_PROBLEM DESCRIPTION_
Compute how many lines in the entries below include the string "failed". Only the number is wanted.

· · · ·

Estimated by a model fitted to DFT

compound, method, remark, work of separation [J/m²]
Pb(001)–LaScO3(100) (orthorhombic perovskite structure) interface, ML-r2SCAN+rVV10, this method failed a lab check: a work of adhesion's change between two substrates, 0.57
WSi2(110)/cubic ZnS(111)A stack, ML-r2SCAN+rVV10, this method failed a lab check: work of separation, 1.19
Ama2 Sr2GeSe4(100) on Pnma CaTiO3(100), ML-r2SCAN+rVV10, -, 0.69
SrGeTeO6(0001)/TlAgTe(001) stack, ML-r2SCAN+rVV10, -, 1.13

· · · ·

_YOUR RESPONSE_
2